* **WHAT YOU SHOULD DO**
Scan the records below for the string "potential" and return every line where it appears.
↓
Computed values

formula; space group; system; method; remark; result
ZnMg2S3; P3m1; -; PET-OMat-S (machine-learned potential); -; V/N 22.1 Å³ per atom
ScSnN; P-6m2; -; PET-MAD-S 1.6 (machine-learned potential); -; formation enthalpy -0.86 eV atom⁻¹
NbAu4; I4/mmm; -; PBEsol; -; formation enthalpy -0.11 eV atom⁻¹
BTe; P-3m1; -; revM11; -; computed energy band gap 6.27 eV
Al2SnN; P63/mmc; -; PBEsol; without LO-TO splitting; highest phonon wavenumber at q = 0 (without LO–TO splitting) 449 1/cm
Al3MoC4; R-3m; -; r2SCAN; -; "DOS within ~0.2 eV of EF 0.378 states/eV per atom; Hill shear modulus 107.6 GPa; polycrystalline Young's modulus (Hill) 279.3 GPa; C11 377.8 GPa; C12 178.1 GPa; C13 128.9 GPa"
MnRuGe; P63/mmc; -; PBEsol; -; "DOS within ~0.2 eV of EF 0.571 states/eV per atom; spin polarization near the Fermi level 10.35 %; maximum site-projected spin moment 2.599 μB; magnetocrystalline anisotropy energy (MAE, easy axis positive) -0.049 meV per atom; magnetocrystalline anisotropy energy per unit volume (positive values favor an easy axis) -0.600 MJ/m³; local orbital moment on the most magnetic species 0.017 μB"
MnTe2; P63mc; -; HSE06; -; computed energy band gap 0.00 eV
Ta8V; I4/mmm; -; SG4; -; computed energy band gap 0.00 eV
AlAs2GaN4; I-4; cell parameters taken from AlIn2GaN4; WC; -; DOS within ~0.2 eV of EF 0.243 states/eV per atom
SrHfTeO6; P312; on the lattice of SrPtTeO6; PBEsol; -; "C33 113.8 GPa; C44 42.61 GPa; VRH Poisson's ratio 0.330; polycrystalline longitudinal elastic wave velocity vl 5.178 km s⁻¹; transverse elastic wave velocity in the polycrystal 2.611 km s⁻¹; elastic-constant Debye temperature TD 360.0 K"
Rh7Tl; Fm-3m; -; r²SCAN+SOC; -; DOS within ~0.2 eV of EF 1.085 states/eV per atom
Ru4IrCu3Al8; Amm2; -; PET-OMat-S (machine-learned potential); without LO-TO splitting; highest phonon wavenumber at q = 0 (without LO–TO splitting) 394 1/cm
Nb5Pt2; I4/mmm; -; MACE-MPA-0 (machine-learned potential); -; lowest optical-branch frequency at the BZ center (negative for an imaginary mode) 62.81 1/cm
Ta2Ag9Ni; P4/mmm; -; HSE06; doubtful; formation enthalpy 0.46 eV atom⁻¹
AgCu; P4/mmm; -1.5% uniaxial strain parallel to [110]; r2SCAN; -; "DOS within ~0.2 eV of EF 0.277 states/eV per atom; average Fermi velocity 10.46 10⁵ m/s; strain energy 0.841 meV per atom; σ (uniaxial, tension positive) -1.253 GPa"
MnFeRhGe; F-43m; (111)-plane biaxial strain: -0.8%; PET-OMat-S (machine-learned potential); -; "strain energy 1.746 meV per atom; direction-averaged in-plane stress σip (positive for tension) -2.800 GPa"
BaLaZnNbO6; P1; -2% uniaxial strain parallel to [001]; PBEsol; -; "strain energy 2.981 meV per atom; σ (uniaxial, tension positive) -3.548 GPa"
TiNi4Pt; F-43m; pressure: 10 GPa; PBEsol; -; "reflectivity R(λ = 589 nm) 64.35 %; real refractive index (589 nm) 3.252; extinction coefficient at 589 nm 4.290; real refractive index (193 nm) 0.928; extinction coefficient at 193 nm 1.989"
CdZnGeSe4; I-4; -; LDA; -; hole conductivity effective mass (directional harmonic mean) 0.216 m₀
ZrSnS2Se2; -; sheet; LDA; doubtful; E_vac − EF 6.37 eV
IrPd; I41/amd; on the lattice of IrNi; HISS; -; "DOS within ~0.2 eV of EF 0.594 states/eV per atom; average Fermi velocity 6.540 10⁵ m/s"
Ta3NbW2Ag2; Pmm2; -; r2SCAN; -; maximum first-shell bond length around tungsten 2.765 angstrom
Na2AlFeO4; P2/m; -; r2SCAN; doubtful; me* 4.93 m₀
↑
* **OUTPUT**
ZnMg2S3; P3m1; -; PET-OMat-S (machine-learned potential); -; V/N 22.1 Å³ per atom
ScSnN; P-6m2; -; PET-MAD-S 1.6 (machine-learned potential); -; formation enthalpy -0.86 eV atom⁻¹
Ru4IrCu3Al8; Amm2; -; PET-OMat-S (machine-learned potential); without LO-TO splitting; highest phonon wavenumber at q = 0 (without LO–TO splitting) 394 1/cm
Nb5Pt2; I4/mmm; -; MACE-MPA-0 (machine-learned potential); -; lowest optical-branch frequency at the BZ center (negative for an imaginary mode) 62.81 1/cm
MnFeRhGe; F-43m; (111)-plane biaxial strain: -0.8%; PET-OMat-S (machine-learned potential); -; "strain energy 1.746 meV per atom; direction-averaged in-plane stress σip (positive for tension) -2.800 GPa"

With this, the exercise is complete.